■ **TASK ITEM**: Report every line of the records that contains the word "conditions".

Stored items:

| compound | space group | case | theory | remark | result |
|---|---|---|---|---|---|
| amorphous silicon scandium magnesium oxynitride (Si0.71Sc0.21Mg0.08O1.435N0.253) | - | - | an ML model of a learned potential | - | dens. 2.69 g/cc |
| hexagonal Ti3GeN2 | P63/mmc | (20-21) surface | ML-r²SCAN | - | specific surface energy 1.71 J m⁻² |
| triclinic Fe2Ti8O19 | P-1 | - | ML-r²SCAN+U | - | heat of formation -3.03 eV atom⁻¹ |
| rhombohedral CoAl2TiO6 | R3 | - | ML-r²SCAN+U | - | hole effective mass 11.1 m_0 |
| tetragonal SrNi2As2 | I4/mmm | neutral Ni vacancy, Ni-rich | ML-r²SCAN | - | defect formation energy 0.50 eV |
| tetragonal Hf3Te | I-4 | (110) surface | an ML model of the study of adsorption in HSE06+D4 (starting from r²SCAN+rVV10's structures) | - | ΔE_H* (HSE06+D4) -1.06 eV |
| largely disordered MoSr on a-SiO2 | - | - | ML-r²SCAN | a learned potential made the glass; this method failed a lab check | Φm,eff 2.88 eV |
| orthorhombic LaVO3 | - | (112) surface | ML-r²SCAN | - | E_vac − E_VBM 3.68 eV |
| cubic FeNi3(110) on rhombohedral NiS(11-20) | - | - | ML-r²SCAN+rVV10 | this method failed a lab check | separation work 3.09 J m⁻² |
| Al with C in solid solution (550 K) | - | - | ML-r²SCAN | - | ΔG_seg at grain boundaries -0.48 eV |
| tetragonal ScHS | I41md | - | ML-r²SCAN | - | bulk modulus B 103 GPa |
| monoclinic NaCu3MnTeO6 | C2 | - | ML-HSE06 | - | predicted bandgap 2.32 eV |
| hexagonal Cd5IrSO7 | P63/mmc | - | ML-HSE06 | - | predicted bandgap 0.69 eV |
| triclinic Al2Zn14InGaO20 | P1 | - | ML-HSE06 | - | predicted bandgap 2.91 eV |
| orthorhombic La3Pt2Zn2Ge4 | Immm | - | ML-r²SCAN | - | free-carrier plasma frequency 2.96 eV |
| orthorhombic CdZn4Te4Se | Imm2 | Te-site Sb, in the growth that favours it most | ML-r²SCAN+rVV10 with HSE06 band edges | further charges may be stable | E_form (EF at midgap) 0.44 eV |
| Cd3TePo2 | P3m1 | - | ML-r²SCAN+rVV10 | - | heat of formation -0.36 eV atom⁻¹ |
| orthorhombic PtB | Pnma | (101) surface | an ML model of the study of adsorption in HSE06 (starting from r²SCAN's structures) | - | H adsorption energy (HSE06) -0.63 eV |
| orthorhombic Cs3Mn7Sn3F24 | Pbcm | - | ML-r²SCAN+U+rVV10 | - | me* 1.20 m_0 |
| tetragonal SrZn2(BO3)2 | I-42m | - | ML-GW (G₀W₀@r²SCAN) | - | predicted bandgap 6.01 eV |
| NiAs2/ZnSe(001) metal-semiconductor junction | - | - | ML-r²SCAN | - | interface energy 1.15 J m⁻² |
| SrInSnWO6 | R3m | - | ML-r²SCAN+U | - | hole effective mass 3.5 m_0 |
| orthorhombic Cs3Lu3Bi5Mo3Se16 | Pmm2 | Lu diffusing interstitially, path: the easiest | ML-r²SCAN+rVV10 on a learned potential's paths | - | diffusion barrier 1.44 eV |
| K2TeNaClF4 | P-1 | - | ML-r²SCAN | - | bulk modulus B 22.2 GPa |
| hexagonal Ba3SrNb2O9 | P63/mmc | (10-11) surface, from the bulk band edges | ML-HSE06 | - | E_vac − E_VBM 4.58 eV |
| CrPt5Si | P4/mmm | - | ML-r²SCAN | - | heat of formation -0.52 eV atom⁻¹ |
| K2PtBr6 | Fm-3m | (110) surface, from the bulk band edges | ML-r²SCAN+rVV10 | - | E_vac − E_VBM 6.83 eV |
| BaTm2O4 | Cmcm | Mg on Tm's site | an ML model of the study of a defect (r²SCAN, against HSE06's band edges, with one trapped carrier's self-interaction removed) | further charges may be stable | defect formation enthalpy at mid-gap EF under the growth conditions most favourable to the defect 0.42 eV |
| interface of CdS1−xSex (x = 0.1875) with In0.1875Al0.0625Ga0.75As0.75Sb0.25, pseudomorphic on Si0.375Ge0.625(001) | - | - | ML-HSE06+SOC | this method failed a lab check | VBM of the first layer relative to the second layer -1.58 eV |
| monoclinic Ge10Mo2W3O25 | P21 | - | ML-HSE06 | - | predicted bandgap 2.36 eV |
| monoclinic RuPSe | P21/c | H interstitial defect | ML-DD-RSH-CAM | further charges may be stable | acceptor ionization energy (0/-) 0.72 eV |
| orthorhombic Li3TcO4 | Pmmn | (021) surface, from the bulk band edges | ML-HSE06 | - | E_vac − E_VBM 5.15 eV |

| Crystal | Space group | System | Method | Formation enthalpy [eV] |
|---|---|---|---|---|
| Rh5Au4Zr | C2/m | neutral Rh vacancy, Rh-rich | ML-DFT-r2SCAN | 0.75 |
| Mo2Ni3Ge | P63/mmc | neutral Ni vacancy, Ni-rich | ML-DFT-r2SCAN | 1.68 |
| BiCu<sub>6</sub>O<sub>8</sub> | Fm-3m | V<sub>O</sub><sup>0</sup> defect, O-rich | ML-DFT-r2SCAN | 2.02 |
| Co<sub>2</sub>GaGe | Fm-3m | V<sub>Co</sub><sup>0</sup> defect, Co-rich | ML-DFT-r2SCAN | -0.17 |
| Cu2CdSiTeS3 | Cm | neutral Cu vacancy, Cu-rich | ML-DFT-r2SCAN | 0.29 |
| Cu<sub>4</sub>Zn<sub>3</sub>Ga | P4/mmm | V<sub>Zn</sub><sup>0</sup> defect, Zn-rich | ML-DFT-r2SCAN | 0.54 |
| La<sub>4</sub>Mg<sub>6</sub>Sc<sub>2</sub>O<sub>15</sub> | C2 | V<sub>O</sub><sup>0</sup> defect, O-rich | ML-DFT-r2SCAN | 6.69 |
| Sr<sub>10</sub>As<sub>2</sub>Se<sub>7</sub> | Pnnm | V<sub>Se</sub><sup>0</sup> defect, Se-rich | ML-DFT-r2SCAN | 5.04 |
| RhCu<sub>2</sub>Ga<sub>2</sub> | I4/mmm | V<sub>Ga</sub><sup>0</sup> defect, Ga-rich | ML-DFT-r2SCAN | 0.82 |
| Zr<sub>3</sub>Cu | P4<sub>2</sub>/n | V<sub>Cu</sub><sup>0</sup> defect, Cu-rich | ML-DFT-r2SCAN | 1.47 |
| VMoC | C2/m | neutral C vacancy, C-rich | ML-DFT-r2SCAN | 1.58 |
| chalcopyrite CuBTe<sub>2</sub> | - | V<sub>Te</sub><sup>0</sup> defect, Te-rich | ML-DFT-r2SCAN | 2.64 |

A fitted model's guesses (not first-principles results)

ML-r²SCAN run on monoclinic LaMn9Ag4P15 (Pm) finished: ρ(300 K) = 125 micro-ohm cm
ML-r²SCAN run on orthorhombic La2MgN (Cmcm) finished: compression modulus = 51.6 GPa
ML-r²SCAN run on TiMnCoGe (F-43m) finished: hole eff. mass = 0.52 m_0
ML-r²SCAN+U run on orthorhombic Mg6Sc2O9 (C2221) finished: compression modulus = 158 GPa
ML-HSE06 run on AlAgO2 (I41/amd) finished: estimated E_gap = 2.14 eV
ML-r²SCAN+rVV10 run on (101) orthorhombic NaCaMgSbO surface (Pmmm) finished: E_vac − E_VBM = 2.99 eV
ML-r²SCAN with HSE06 band edges run on AuIn2/6H-SiC(0001) Schottky junction (remark: this method failed a lab check) finished: barrier height ΦBn = 1.12 eV
ML-r²SCAN run on (001) tetragonal Li2CuScO4 surface (I-4m2) finished: E_vac − E_VBM = 5.18 eV
ML-r²SCAN with HSE06's shift run on amorphous 85.2Nb2O5·14.8HfO2 (remark: a learned potential made the glass; this method failed a lab check) finished: estimated band gap energy by the Tauc method = 4.16 eV
ML-r²SCAN+rVV10 with HSE06 band edges run on tetragonal Cu2MgSiTe4 (I-42m), protactinium atom occupying a magnesium lattice site (remark: further charges may be stable) finished: (+/0) CTL above the VBM = 1.00 eV
ML-HSE06 run on Sc5As3P2O20 (P1), interstitial H (remark: further charges may be stable) finished: (+/0) CTL above the VBM = 3.82 eV
ML-r²SCAN run on rhombohedral RaHfN2 (R-3m) finished: formation enthalpy = -1.21 eV/atom
ML-HSE06+SOC run on interface of InAsP (68.75% P) with In0.1875Al0.8125As0.625Sb0.375, strained to InP (001) (remark: this method failed a lab check) finished: barrier height for holes going from InAs0.3125P0.6875 to In0.1875Al0.8125As0.625Sb0.375 = -0.27 eV
ML-r²SCAN, quasi-harmonic to first order run on tetragonal K2BeGeO4 (I-4) finished: direction-averaged linear expansion coefficient αL(300 K) computed with the r2SCAN functional = 13.6 ppm/°C
an ML model of the study of adsorption in HSE06+D4 (starting from r²SCAN's structures) run on Mg4Nb6Mo6Ge2C9 (C2/m), (001) surface finished: energy change on hydrogen adsorption using the HSE06 hybrid functional with Grimme's D4 dispersion = -0.34 eV
ML-r²SCAN+rVV10 run on rhombohedral Ga2PbCl6 (R3) finished: estimated E_gap = 3.81 eV
ML-r²SCAN run on tetragonal NaCoPtO4 (P42/m), evaluated at temperature T = 300 K finished: monoisotopic lattice thermal conductivity = 22.0 W m⁻¹ K⁻¹
ML-r²SCAN+rVV10 run on Os(0001) on PbF2(111) (fluorite structure) (remark: this method failed a lab check) finished: ideal work of separation (W_sep) = 0.90 J/m²
ML-HSE06 run on CsNa2N3 (Pnma), interstitial H (remark: further charges may be stable) finished: (+/0) CTL above the VBM = 0.86 eV
ML-r²SCAN run on BeZr gate electrode on a-Al2O3, with 2 O/nm² at the interface (remark: a learned potential made the glass; this method failed a lab check) finished: effective work function = 3.61 eV
ML-r²SCAN run on Zr2VSn2 (Immm) finished: formation enthalpy = -0.42 eV/atom
ML-r²SCAN+rVV10 with HSE06 band edges run on antifluorite K2Te(111)/half-Heusler ZrCoBi(100) heterojunction finished: barrier height for holes going from K2Te to ZrCoBi = -2.05 eV
ML-HSE06 run on tetragonal SmSn2O4Br (P4/mmm) finished: electronic part of the relative permittivity (εel) = 4.87
ML-r²SCAN+rVV10 with HSE06 band edges run on Sb(0001) in contact with Sr-terminated SrSnO3(010) finished: barrier height ΦBn = 1.47 eV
Estimates, from a fitted model

For each compound: ML-estimated lattice constant c [Å]; ML-estimated thermal conductivity κ [W/m·K]; ML-estimated volume per atom V₀ [Å³]
P63/mmc Ga0.2Ti2.8AlC2, 20.00 28.5 12.79
P4/nmm BiFSe2Sr, 13.55 1.20 25.0
P4/nmm Sm2Ge2CoAl9, 11.50 17.7 18.21
R-3m K0.8Cs0.2CeS2, 22.49 1.60 29.3
P4/nmm CeCdPS, 12.88 2.29 24.0
I-42d Li0.51Ag0.49GaSe2, 10.98 1.22 23.6
P-3m1 Sr3CaNb2O9, 7.78 2.19 13.88
P-31c InGaSeO6, 7.84 5.7 11.14
R-3m TlBiTeS, 26.41 0.64 30.3
P-3 Cs4GeSb6, 9.60 0.58 43.0
P-6c2 NaCaAs3O9, 10.03 2.49 13.60
P42/mnm Sr3Sc2, 11.28 2.63 41.4
P321 KZnVF6, 6.85 2.13 13.82
I-4 Li2HgI4, 10.62 0.63 34.9
P4/ncc CuNiSn4O10, 11.76 6.5 11.33
P63/m Sr4Co3Ge3O15, 7.51 3.25 12.87
P4/mmm YRhPb5, 7.85 16.0 26.1
P63/mmc Mg0.1Mn0.9As, 8.75 5.0 17.35
P4bm Nd3Ge6N11, 6.23 6.5 13.59
I4/mcm In2Sc, 5.34 22.6 22.6
P-6 Ce2Mn3Li9As7, 6.58 2.46 18.48
I4/mcm Nb5Sb2Al, 5.45 12.1 18.28
I4/mmm LuCu2Ge2, 10.16 35.5 16.30
P4/nmm BiOBr0.3I0.7, 9.32 0.88 23.4
P6/mmm LuGaCo4, 3.874 14.8 13.80
P63/mmc K3Na6AlSb4, 10.85 1.00 31.6
P6/mmm LaTl2Ag3, 5.26 14.6 22.7
P4/mnc Cs4HgI6, 12.58 0.342 48.7
P6/mmm TbCo6Sn6, 8.08 11.5 16.93
I4/mmm Yb11Sn10, 7.60 20.0 27.2
R-3 LiFeF6, 15.09 2.54 11.61
R-3c ZrSn7Ir3, 12.56 2.24 20.5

formula; symmetry; method; remark; result
FeNbCl6; C2/c, no. 15; ML-r2SCAN+U+rVV10; -; CBM effective mass 5.9 mₑ
GdRu2; Fd-3m, no. 227; ML-r2SCAN; -; free-carrier plasma frequency 4.22 eV
Na4SiO4; P-421c, no. 114; ML-r2SCAN+U; -; CBM effective mass 0.47 mₑ
LiP3H2; R-3, no. 148; ML-r2SCAN; -; CBM effective mass 0.73 mₑ
a-NbO1.02N0.98; -; ML-r2SCAN; a learned potential made the glass; static k value 28.9
Ba5Y2Al6Zn2O19; C2, no. 5; ML-r2SCAN; -; estimated E_g 4.28 eV
α-Pt2Si(101) contact to cubic barium telluride (100); -; ML-r2SCAN+rVV10 with HSE06 band edges; this method failed a lab check; n-type SBH 0.79 eV
orthorhombic Sr3GeO(100) covered by fcc aluminum(111); -; ML-r2SCAN+rVV10; this method failed a lab check; work of interfacial separation 1.00 J/m²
| crystal | space group | case | theory | remark | result |
|---|---|---|---|---|---|
| CaSi₂O₅ | No. 15 | fluorine interstitial defect | an ML model of the study of a defect (r2SCAN, against HSE06's band edges) | further charges may be stable | defect's formation energy in mid-gap, under the growth that favours it 2.22 eV |
| Bi₂TeSeI₂ | No. 6 | - | ML-r2SCAN+rVV10 | - | electron effective mass 0.30 m_e |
orthorhombic As6 Cu12 Hf1 Nd2 Zr1 (space group Imm2) | ML-r2SCAN | elastic constant (C13): 84 GPa
triclinic Cl3 H14 N2 O8 Pd6 Rb1 (space group P-1) | ML-r2SCAN+rVV10 | elastic constant (C13): 21 GPa
RhTi4S8 (space group R-3m) | ML-r2SCAN | elastic constant (C13): 36 GPa
RbLiUCl6 (space group P-31c) | ML-r2SCAN+rVV10 and HSE06 | elastic constant (C13): 12 GPa
tetragonal Ca8 Sr1 (space group I4/mmm) | ML-r2SCAN | elastic constant (C13): 17 GPa
rhombohedral B2 Ba4 Rh1 Ta1 (space group R-3m) | ML-r2SCAN | elastic constant (C13): 5 GPa
monoclinic Be1 Br4 Fe2 S1 Ta2 (space group Cm) | ML-r2SCAN+rVV10 | elastic constant (C13): 12 GPa
Fe3Sc5O12 (space group C2/m) | ML-r2SCAN+U | elastic constant (C13): 128 GPa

Al₂Ca₃N₄(001) surface (No. 52)
functional: ML-r²SCAN+rVV10
IP: 3.0 eV

H₃LaO₆Sn₃(100) surface (No. 14)
functional: ML-r²SCAN+rVV10
IP: 5.6 eV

Rb3CuMn2Cl9 (C2/m)
functional: ML-r2SCAN+U
hole mass: 1.39 m_e

Rb2CrH5 (P4/mmm)
functional: ML-r²SCAN
hole mass: 20.8 m_e

K3UPu2S6 (Cm)
functional: ML-r2SCAN+rVV10
hole mass: 4.1 m_e

Cs2MnSe2 (P42/m)
functional: ML-r2SCAN+rVV10
hole mass: 8.4 m_e

Cr3In8Ge3Se18S3 (P212121)
functional: ML-HSE06 with spin-orbit coupling where it matters, averaged at 300 K, over all directions
mean hole mass in HSE06: 4.4 mₑ

FeSiMoO6 (P42nm)
functional: ML-r2SCAN+U
hole mass: 6.0 m_e

LiCrGe2O6 pyroxene
functional: ML-r2SCAN+U
hole mass: 10.6 m_e

CaCu2Se2 (P-3m1)
functional: ML-r²SCAN
hole mass: 0.66 m_e

P3Sb2Te5 (I-43m)
functional: ML-r²SCAN
hole mass: 0.71 m_e

Na6In6Mo3As2Se11S4 (C2/m)
functional: ML-r2SCAN+rVV10
hole mass: 1.40 m_e

Pb5ZrTi4O15 (P4)
functional: ML-r2SCAN+rVV10
hole mass: 0.69 m_e

Ni3Mo2O9 (P21/m)
functional: ML-r²SCAN
hole mass: 7.9 m_e

AgNi2InTe4 (I-42m)
functional: ML-r2SCAN+rVV10
hole mass: 0.70 m_e

C16H11ClN2O4 (P-1)
functional: ML-r2SCAN+rVV10
hole mass: 9.1 m_e

NaTlCaLu4O8 (P2/c)
functional: ML-r²SCAN
hole mass: 1.45 m_e

Sb2IrC42Br28N3 (P1)
functional: ML-r2SCAN+rVV10
hole mass: 1.80 m_e

FrBiMnCl6 (P312)
functional: ML-r2SCAN+U+rVV10
hole mass: 15.6 m_e

BaPd2S4 (R-3)
functional: ML-r2SCAN+rVV10
hole mass: 2.87 m_e

Ta12MoO33 (C2)
functional: ML-r²SCAN
hole mass: 6.9 m_e

InGaAl2O6 (C2/c)
functional: ML-r2SCAN+rVV10
hole mass: 2.71 m_e

Ti6F20CoN2O12 (P-1)
functional: ML-r2SCAN+U+rVV10
hole mass: 39 m_e

Y2SnS5 (Imm2)
functional: ML-r²SCAN
hole mass: 1.03 m_e

K2CeGe6Se15 (Pm)
functional: ML-r²SCAN
hole mass: 2.81 m_e

CaAg2SnCl6 (R-3)
functional: ML-r2SCAN+rVV10
hole mass: 2.40 m_e

KTlCoBr4 (P21/m)
functional: ML-r2SCAN+U+rVV10
hole mass: 2.57 m_e

Cs4Co2PdF12 (I41/amd)
functional: ML-r2SCAN+U
hole mass: 22.7 m_e

Cs2NaAlP2 (Ibam)
functional: ML-r2SCAN+rVV10
hole mass: 1.47 m_e

RbClO4 (Cmcm)
functional: ML-r²SCAN
hole mass: 9.9 m_e

AsMnS2Cl (Pnma)
functional: ML-r²SCAN
hole mass: 2.96 m_e

Sr2SnS3 (Immm)
functional: ML-r2SCAN+rVV10
hole mass: 0.38 m_e

GeSi5 (Pbam)
functional: ML-r²SCAN
hole mass: 0.322 m_e

MgFeO2 (P-1)
functional: ML-r2SCAN+U
hole mass: 12.0 m_e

Estimates from a network trained on simulations for possibly hypothetical materials (not first-principles results):

formula & space group & functional & E_vac − E_VBM [eV] \\
\hline
C9H7NOS2(010) slab & P21/c, No. 14 & ML-r2SCAN & 5.11 \\
NaGe3AsP2(101) slab & Pnma, No. 62 & ML-r²SCAN+rVV10 & 4.36 \\
SnTiZn2N4(010) slab & Pmn21, No. 31 & ML-r2SCAN & 5.76 \\
PdMgS4(001) slab & P212121, No. 19 & ML-r2SCAN & 5.71 \\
# Approximate values from a learned model for real and hypothetical materials (not simulated directly)

Zr3Si2AsSe3 in Pmmn, (010) surface by ML-DFT (r2SCAN) => adsorption energy of H by r2SCAN 0.51 eV
cubic Na2KCuF6 in Fm-3m, cubic by ML-r²SCAN+U => shear modulus 24.6 GPa
Ca0.5Pb0.5TiO3/PbTiO3 on SrTiO3(001) by an ML model of a dielectric-dependent hybrid + spin-orbit coupling (remark: this method failed a lab check) => electron barrier from the first layer into the second -0.12 eV
InGeS3 bilayer by ML-r²SCAN+rVV10 (remark: this method failed a lab check) => work of separation 0.247 J/m²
Task: estimate the ML-r²SCAN+U and PBEsol+U result for MgCo(CO3)2 (R-3).
Answer: static dielectric constant ε_0 7.4

Task: estimate the ML-r2SCAN result for Mg3WN4 (Pmn21).
Answer: static dielectric constant ε_0 8.8

Q: What does ML-r²SCAN and HSE06 give for La3MnGaS7 (P63)?
A: The static dielectric constant ε_0 is 17.5.

Task: estimate the ML-r²SCAN and r²SCAN+rVV10 result for W3MoSe4O4 (P-6m2).
Answer: static dielectric constant ε_0 12.5

Task: estimate the ML-r2SCAN result for KNaGe2Bi2Te8 (P1).
Answer: static dielectric constant ε_0 26.5

Task: estimate the ML-r²SCAN+U, with HSE06's ε∞ result for Cs2Fe2TiMo6O24 (P-1).
Answer: static dielectric constant ε_0 10.2

Q: What does ML-r2SCAN give for GdAl22O34 (P-1)?
A: The static dielectric constant ε_0 is 11.0.

Task: estimate the ML-r²SCAN+U and HSE06 result for Mn2Si3O8 (C2).
Answer: static dielectric constant ε_0 7.8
Formula & Space group & Method & Formation energy [eV atom⁻¹] \\
\hline
Mn$_3$Sc$_3$Cu$_2$O$_{16}$ & P31m & ML-r²SCAN+U & -1.9 \\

# Learned estimates of DFT results for materials that may not exist

Crystal & Symmetry & Case & Functional & Remark & Result \\
\hline
Sr6GeO8 & Pmn21 & - & ML-DFT (r2SCAN) & - & κL (avg., isotopically pure, 300 K, r2SCAN-BTE) 2.42 W/mK \\
GaAs–GaP₁₋ₓSbₓ (x = 0.3125) heterointerface, pseudomorphic on InP(001) & - & - & ML-HSE06 + spin-orbit coupling & this method failed a lab check & hole barrier from GaAs into GaP₀.₆₈₇₅Sb₀.₃₁₂₅ -0.11 eV \\
largely disordered Zr3Ni on amorphous HfO2 & - & - & ML-DFT (r2SCAN) & a learned potential made the glass & work of separation with slabs frozen at the interface geometry 3.86 J m⁻² \\
NaCl(001)/Sb(0001) interface & - & - & ML-r2SCAN+rVV10 with HSE06 band edges & - & electron injection barrier 3.45 eV \\
Pb2ScTaO6 & Fm-3m & (100) surface & ML-r2SCAN+rVV10 & - & ionization potential 5.58 eV \\
film of a-Tb₂O₃ on Si & - & - & ML-r2SCAN with hybrid band edges & a learned potential made the glass; this method failed a lab check; 4f levels left out & conduction-band offset ΔEc (Tb₂O₃ relative to Si) 1.46 eV \\
Mo₃TaNa₇O₁₂ & P2₁/c & - & ML-DFT (r2SCAN) & without LO-TO splitting & highest optical phonon frequency at Γ 781 cm^-1 \\
(101)-oriented Ti₂SrBa₂O₇ surface & I4mm & from the bulk band edges & ML-hybrid DFT (HSE06) & - & ionization potential 5.26 eV \\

Compound  Symmetry  Theory  Atomisation energy per atom [eV/atom]
Fe10Cu3Mg2  I4/mmm, #139  ML-r²SCAN  4.03
BaSr2Fe2GeS8  Cc, #9  ML-r2SCAN+rVV10  4.56
La2UTe3O12  R-3m, #166  ML-r²SCAN  5.31
Sr3Be2WSi2O12  I41/acd, #142  ML-r²SCAN  6.28
ZnHfN  P4/nmm, #129  ML-r2SCAN+rVV10  5.56
Cu2Ga2SeS3  C2, #5  ML-r2SCAN+rVV10  3.94
Cs2RbSr12Y3As12  I-4, #82  ML-r²SCAN  3.61
Ca6La3YZr6  P4/m, #83  ML-r²SCAN  3.81
Ti2NbPt  Ama2, #40  ML-r²SCAN  6.04
Ba4SnSb  I41/amd, #141  ML-r²SCAN  3.24
Ba3BiTe2Sb9  P-3m1, #164  ML-r²SCAN  3.01
Sr5Te4S  I4/mmm, #139  ML-r2SCAN+rVV10  4.36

M-LiTa$_3$O$_8$, fluorine substituting for oxygen, growth conditions most conducive to defect formation by ML-r2SCAN with HSE06 band edges (remark: further charges may be stable) -> defect formation energy E^f for a mid-gap Fermi level -1.29 eV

{"formula": "BeZn2P2", "sg": "P1", "case": "P-site vacancy", "xc": "ML-r2SCAN with HSE06 band edges", "remark": "further charges may be stable", "transition level above valence band (0/-1) [eV]": 0.92}
{"formula": "LaCu2/6H-SiC(0001)", "xc": "ML-r2SCAN with HSE06 band edges", "remark": "this method failed a lab check", "electron barrier [eV]": 1.00}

# Learned estimates of DFT results for materials that may not exist

[ML-r²SCAN] thallium in tungsten at 450 K: free energy change per solute atom on segregation from the bulk to grain boundaries = -1.90 eV
[an ML model of a learned potential] a-SiO2–SrO–Al2O3–TiO2 (41.5 mol% SiO2, 31.7 mol% SrO, 9.3 mol% Al2O3, 17.5 mol% TiO2): ρ = 3.29 g/cm3
[ML-r²SCAN] Na4Sr2Ti2SiO10 (space group P-1): hole effective mass = 4.7 m0
[ML-r2SCAN+rVV10] Na (110)/Al-terminated AlB2 (0001) interface (remark: this method failed a lab check): interfacial cleavage energy = 1.35 J/m²
[ML-r²SCAN] YbNi8AgIr8 (space group P-31m): ΔEf = -0.04 eV/atom
[ML-r2SCAN+rVV10] amorphous Sb38Ge6Se50Si6 (remark: a learned potential made the glass): per-atom formation energy = -0.16 eV/atom
[ML-GW (G0W0 from r2SCAN)] MnGa2(N3)N2 (space group Cmc2_1): predicted Eg = 0.98 eV
[an ML model of a dielectric-dependent hybrid with spin–orbit coupling] Sr0.5Ca0.5ZrO3/CaTiO3 heterostructure, (001) orientation, at the in-plane lattice constant of BaSnO3 (remark: this method failed a lab check): conduction band offset Ec(CaTiO3) − Ec(Sr0.5Ca0.5ZrO3) = -1.77 eV
[ML-r2SCAN+rVV10 with HSE06 band edges] cubic GeTe (100)/InP (110): valence band offset Ev(GeTe) − Ev(InP) = 1.08 eV
[ML-r²SCAN] Ba2NdNbS6 (110) (space group Fm-3m): surface formation energy = 0.50 J/m²
[ML-r2SCAN with HSE06 band edges] IrSbSe (space group P2_13), N(Se) defect (remark: further charges may be stable): acceptor ionization energy (0/-) = 0.74 eV
[ML-r2SCAN+U] AgCrOCl4 (space group Cccm): predicted Eg = 0.00 eV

■ **RESULT OF THE EXERCISE**:
| BaTm2O4 | Cmcm | Mg on Tm's site | an ML model of the study of a defect (r²SCAN, against HSE06's band edges, with one trapped carrier's self-interaction removed) | further charges may be stable | defect formation enthalpy at mid-gap EF under the growth conditions most favourable to the defect 0.42 eV |
M-LiTa$_3$O$_8$, fluorine substituting for oxygen, growth conditions most conducive to defect formation by ML-r2SCAN with HSE06 band edges (remark: further charges may be stable) -> defect formation energy E^f for a mid-gap Fermi level -1.29 eV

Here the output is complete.